*WORK TO COMPLETE*: Within the entries below, the lines from the one with "The (100) face of TaGa3" through the one with "Within PET-OMAD-S (machine-learned potential), the (11-20)" are to be set down exactly, both ends kept.
SUPPLIED RECORDS below:
DFT results

When Ag2Cu3 (space group P4/mmm) is calculated with DFT (PBEsol), the calculated E_gap is 0.00 eV. We ran HISS on the (001) V2TiO5 surface (space group Cmcm) (film 14.6 angstroms in thickness) and found that its calculated E_gap is 3.10 eV. When the (10-10) Y3CuAl5 surface (space group P-62m) (film 18.1 angstroms in thickness) is calculated with HSE06 hybrid DFT, the calculated E_gap is 0.00 eV. We ran HSE06 hybrid DFT on the (010) ordered In0.5Al0.5P0.5As0.5 surface (space group Cm) (film 10.2 angstroms in thickness) and found that its calculated E_gap is 1.63 eV. We ran HSE06 hybrid DFT on the (110) MnSn4Te5 surface (space group I4) (film 6.9 angstroms in thickness) (remark: not the ground state) and found that its calculated E_gap is 1.26 eV. We ran BEEF-vdW on a thin (110)-oriented layer of Mg3Ir2Ag (approximately 11 Å thick, indexed in the unit cell of the ordered structure) and found that its calculated E_gap is 0.00 eV. We ran GW (G₀W₀@r2SCAN) on ScAgTe2 (space group P-3m1) and found that its calculated E_gap is 1.05 eV. We ran PBEsol+SOC on Sr2Ni3 (space group P-3m1) and found that its calculated E_gap is 0.00 eV. When the (10-10) CaZnGe surface (space group P-62m) (film 17.9 angstroms in thickness) is calculated with HISS, the calculated E_gap is 0.00 eV. When the (010) YScMn2CSi2 surface (space group Cm) (film 7.4 angstroms in thickness) is calculated with HSE06 hybrid DFT, the calculated E_gap is 0.00 eV. We ran r2SCAN meta-GGA on the (100) CsCdAs surface (space group P4/nmm) (film 9.2 angstroms in thickness) and found that its calculated E_gap is 0.72 eV. We ran DFT-LDA on AuI (space group C2/m) and found that its calculated E_gap is 1.11 eV. In experiments on bulk NbRh (L1_0, P4/mmm), the band gap is 0 eV (a metal, no gap). We ran HSE03 on the (001) NbRh surface (space group P2/m) (film 11.3 angstroms in thickness) and found that its calculated E_gap is 0.00 eV. We ran HSE06 hybrid DFT on the (110) HfIr5Al4 surface (space group P4/mmm) (film 4.2 angstroms in thickness) and found that its calculated E_gap is 0.00 eV. We ran rev-vdW-DF2 on ordered OsOBr0.5Cl1.5 (space group C2) and found that its calculated E_gap is 0.00 eV. When SmCuO2 (space group R-3m) is calculated with HSE06 hybrid DFT, the calculated E_gap is 0.00 eV.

{"formula": "Sn6GeSi5", "sg": "P3m1, trigonal", "case": "neutral vacancy on the tin sublattice (V_Sn) (site 4 of 6), pure-element reservoirs, 36-atom supercell", "xc": "MACE-MPA-0 (machine-learned potential)", "defect formation energy [eV]": 0.23}
{"formula": "Sn2SSe", "sg": "R3m", "case": "neutral S vacancy, 28-atom cell, from the pure elements", "xc": "r2SCAN+rVV10", "defect formation energy [eV]": 2.41}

DFT results

At the HSE06-D3(BJ)//r2SCAN+rVV10 with a ωB97M-V cluster correction level, the reaction O-H* + TiBr4 → O-TiBr3* + HBr (first ligand exchange) on SiO₂(101) (α-cristobalite, 4.9 single silanols/nm²) (1.63 nm² cell) (remark: r2SCAN+rVV10 missed its lab check on barriers) shows an Ea (from the adsorbed state) of 0.75 eV, an energy of the activated complex with the isolated reactants taken as zero of -0.08 eV, a backward activation energy from the adsorbed product complex of 0.83 eV and an overall barrier height including desorption, max(Ej − Ei) over all states i and later states j of 0.75 eV. According to HSE06-D3(BJ)//r2SCAN+rVV10, the reaction SiH3CH3(g) → SiH2CH3* + H* (dissociative adsorption) at two neighbouring atoms of a step's edge (bare Si and bare Si) on otherwise H-terminated Si(001)-(2×1) with nonrebonded SB steps (4.73 nm² cell) (remark: r2SCAN+rVV10 missed its lab check on barriers; a spin crossing wasn't calculated) has an activation barrier from the adsorbed state of 0.18 eV, a ΔE‡ measured from the infinitely separated reactants of -0.27 eV, an activation energy for the back reaction of 2.29 eV and an energetic span δE, max(Ej − Ei) with state j after state i of 0.18 eV.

Computed values

Crystal; Symmetry; Functional; Result
NbSi3CGe3; Pmm2; DFT (r2SCAN); "mass per unit volume 4.460 g/cm^3; mean distance to the closest neighbouring atom 2.175 Å; lattice parameter a 3.809 Å; length of lattice vector b 7.295 Å; lattice parameter c 5.454 Å; mean distance d_avg of the 2 nearest atoms from the Nb site 2.125 Å"
Pr2AlNiO6; R-3; DFT (PBEsol); "mass per unit volume 7.127 g/cm^3; mean distance to the closest neighbouring atom 1.969 Å; lattice parameter a 5.409 Å; lattice parameter c 12.78 Å; mean bond length at the Al site for 6-fold coordination 1.886 Å"
Zn6Se5O; Pm; DFT (r2SCAN); "mass per unit volume 5.380 g/cm^3; mean distance to the closest neighbouring atom 2.287 Å; lattice parameter a 6.709 Å; length of lattice vector b 3.895 Å; lattice parameter c 9.743 Å; conventional unit cell angle β 103.2 degrees"
Ag8CuNi; Cmmm; DFT (PBEsol); "mass per unit volume 10.57 g/cm^3; mean distance to the closest neighbouring atom 2.718 Å; mean bond length at the Cu site for 12-fold coordination 2.708 Å; mean bond length at the Ni site for 12-fold coordination 2.708 Å"
Cd4SnSSe4; R3m; DFT (PBEsol); "mass per unit volume 6.767 g/cm^3; mean distance to the closest neighbouring atom 2.798 Å; lattice parameter a 3.998 Å; lattice parameter c 48.73 Å; mean distance d_avg of the 6 nearest atoms from the Cd site 2.809 Å"
NbVN2; P3m1; DFT (PBEsol); "mass per unit volume 6.148 g/cm^3; mean distance to the closest neighbouring atom 1.891 Å; lattice parameter a 3.070 Å; lattice parameter c 5.687 Å; mean distance d_avg of the 4 nearest atoms from the V site 1.896 Å"
La2PdCu; P4/mmm; DFT (r2SCAN); "mass per unit volume 7.596 g/cm^3; mean distance to the closest neighbouring atom 3.164 Å; lattice parameter a 3.679 Å; lattice parameter c 7.230 Å; mean distance d_avg of the 14 nearest atoms from the Pd site 3.383 Å"
InGa; P-6m2; DFT (r2SCAN); "mass per unit volume 6.769 g/cm^3; mean distance to the closest neighbouring atom 3.159 Å; lattice parameter a 3.192 Å; lattice parameter c 5.131 Å; mean distance d_avg of the 12 nearest atoms from the In site 3.175 Å"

| compound | space group | system | measured | functional | result |
|---|---|---|---|---|---|
| MoAu4 | I4/m | - | - | LDA | density of states within about 0.2 eV of the Fermi level 1.174 states/eV per atom |
| B2 AgCd | - | (001) in-plane biaxial strain of +2.25%, no out-of-plane cell relaxation | unstrained AgCd (Pm-3m): band gap = 0 eV (metallic, no gap) | WC | calculated band gap 0.0 eV |
| dibarium trisilicate | P2<sub>1</sub> | biaxial ε<sub>∥</sub> = -0.75%, (001) plane | - | GW (G0W0@PBEsol) | calculated band gap 6.7 eV |
| MoCo<sub>2</sub>CuAl<sub>4</sub> | R-3m | - | - | PBEsol | density of states within about 0.2 eV of the Fermi level 0.802 states/eV per atom |
| Li2TcF6 | P-3m1 | - | - | PET-MAD-S 1.6 (machine-learned potential) | volume 17 Å³ per atom |
| Ga2Sn4BiAs | Aem2 | +1.2% biaxial strain in the (001) plane | - | HSE06 | energy relative to the unstrained cell 1.961 meV/atom; mean in-plane stress, positive in tension 0.809 GPa |
| Ge<sub>3</sub>Se<sub>4</sub> | C2/m | - | - | PBEsol | volume 22 Å³ per atom |
| CuPS<sub>3</sub> | P4<sub>2</sub>/mnm | - | - | PBEsol | hole mass (harmonic mean over directions) 1.198 m_e |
First-principles data

lead(II) metasilicate (PbSiO3) [Pmmn, #59], lattice fixed to that of PbCO3 by rev-vdW-DF2 -> orientationally averaged effective hole mass (harmonic average) 1.087 m0, optical transition energy (median) 7.040 eV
First-principles data

compound	system	functional	remark	oxygen-17 quadrupolar coupling C_Q [MHz]	asymmetry η$_Q$ of the quadrupole coupling tensor
amorphous-phase InGaZnO$_4$	O atom (bonded to 2 Ga and 1 Zn; 2.94 Å from the defect) at an O vacancy (charge +2; the missing O was bonded to 2 Ga and 1 Zn; nearest metals Zn at 1.9 Å, Ga at 2.1 Å, Ga at 2.7 Å, In at 3.6 Å and Ga at 3.8 Å)	r2SCAN	such values missed their lab check; a learned potential made the glass; includes a lasting rearrangement of the glass	4.86	0.37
{"compound": "Ti3MoSi4", "space_group": "No. 47", "system": "(001) biaxial strain, ε = +3%", "method": "SOGGA", "average volume per atom [Å³ per atom]": 14.4}
{"compound": "C32H22O2", "space_group": "No. 14", "method": "LDA", "remark": "doubtful", "average electron effective mass [m_0]": 1.89}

First-principles data

The (100) face of TaGa3 in #139 (3.8 Å thick) was studied in PBE, where its γ_surf equals 1.49 J/m².
Within PBE+D3(BJ), the (11-20) surface of GaAl4As5 in R3m (8.1 Å film) (remark: doubtful: it includes the strain energy of another functional's geometry) is found to have a γ_surf of 0.91 J/m².
Within MACE-MPA-0 (machine-learned potential), the (010) face of ZnSiS3 in #9 (22.2 Å thick) is found to have a γ_surf of 0.37 J/m².
Within PET-MAD-S 1.6 (machine-learned potential), the (11-20) face of Mg2HgZnTe4 in #160 (9.1 Å thick) is found to have a γ_surf of 0.30 J/m².
The (110) face of RuZnB4 in #25 (9.8 Å thick) was studied in PBE, where its γ_surf equals 0.92 J/m².
The (100) face of MoGeSi in #65 (9.3 Å thick) was studied in optB88-vdW (remark: doubtful: it includes the strain energy of another functional's geometry), where its γ_surf equals 1.96 J/m².
The (100) face of FeB-type hafnium monosilicide (17.0 Å thick) was studied in MACE-MPA-0 (machine-learned potential), where its γ_surf equals 2.28 J/m².
Within PET-OMAD-S (machine-learned potential), the (110) face of ordered Cs0.25Rb0.75 in #225 (12.0 Å thick) is found to have a γ_surf of 0.04 J/m².
The (10-11) face of hcp cadmium in #194 (7.1 Å thick) was studied in LDA (remark: doubtful: it includes the strain energy of another functional's geometry), where its γ_surf equals 0.59 J/m². As measured, Cd (phase not stated) has a mean surface energy of 0.67 J/m² (573 K).
The (110) face of β1-NiZn in #123 (9.4 Å thick) was studied in RPBE (remark: doubtful: it includes the strain energy of another functional's geometry), where its γ_surf equals 1.29 J/m².
The (100) face of CoNiB2 in #31 (5.9 Å thick) was studied in r²SCAN+rVV10 (remark: doubtful: it includes the strain energy of another functional's geometry), where its γ_surf equals 3.32 J/m².
The (0001) face of InCu3O2 in #166 (16.2 Å thick) was studied in r2SCAN, where its γ_surf equals 0.17 J/m².
Within PET-OMAD-S (machine-learned potential), the (11-20) face of TaMoN2 in #156 (7.7 Å thick) is found to have a γ_surf of 1.37 J/m².
The (001) face of gamma-lithium iron(III) oxide in #141 (8.4 Å thick) was studied in rigid-ion Morse (force field) (remark: not the ground state), where its γ_surf equals 2.21 J/m².
The (11-20) face of TlInP2 in #160 (4.3 Å thick) was studied in PBE, where its γ_surf equals 0.38 J/m².
Within MEAM (force field), the (311) face of γ-nickel (8.3 Å thick) is found to have a γ_surf of 2.01 J/m². As measured, Ni (Fm-3m) has a mean surface energy of 1.9 J/m².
End of SUPPLIED RECORDS.
*OUTPUT BELOW*:
The (100) face of TaGa3 in #139 (3.8 Å thick) was studied in PBE, where its γ_surf equals 1.49 J/m².
Within PBE+D3(BJ), the (11-20) surface of GaAl4As5 in R3m (8.1 Å film) (remark: doubtful: it includes the strain energy of another functional's geometry) is found to have a γ_surf of 0.91 J/m².
Within MACE-MPA-0 (machine-learned potential), the (010) face of ZnSiS3 in #9 (22.2 Å thick) is found to have a γ_surf of 0.37 J/m².
Within PET-MAD-S 1.6 (machine-learned potential), the (11-20) face of Mg2HgZnTe4 in #160 (9.1 Å thick) is found to have a γ_surf of 0.30 J/m².
The (110) face of RuZnB4 in #25 (9.8 Å thick) was studied in PBE, where its γ_surf equals 0.92 J/m².
The (100) face of MoGeSi in #65 (9.3 Å thick) was studied in optB88-vdW (remark: doubtful: it includes the strain energy of another functional's geometry), where its γ_surf equals 1.96 J/m².
The (100) face of FeB-type hafnium monosilicide (17.0 Å thick) was studied in MACE-MPA-0 (machine-learned potential), where its γ_surf equals 2.28 J/m².
Within PET-OMAD-S (machine-learned potential), the (110) face of ordered Cs0.25Rb0.75 in #225 (12.0 Å thick) is found to have a γ_surf of 0.04 J/m².
The (10-11) face of hcp cadmium in #194 (7.1 Å thick) was studied in LDA (remark: doubtful: it includes the strain energy of another functional's geometry), where its γ_surf equals 0.59 J/m². As measured, Cd (phase not stated) has a mean surface energy of 0.67 J/m² (573 K).
The (110) face of β1-NiZn in #123 (9.4 Å thick) was studied in RPBE (remark: doubtful: it includes the strain energy of another functional's geometry), where its γ_surf equals 1.29 J/m².
The (100) face of CoNiB2 in #31 (5.9 Å thick) was studied in r²SCAN+rVV10 (remark: doubtful: it includes the strain energy of another functional's geometry), where its γ_surf equals 3.32 J/m².
The (0001) face of InCu3O2 in #166 (16.2 Å thick) was studied in r2SCAN, where its γ_surf equals 0.17 J/m².
Within PET-OMAD-S (machine-learned potential), the (11-20) face of TaMoN2 in #156 (7.7 Å thick) is found to have a γ_surf of 1.37 J/m².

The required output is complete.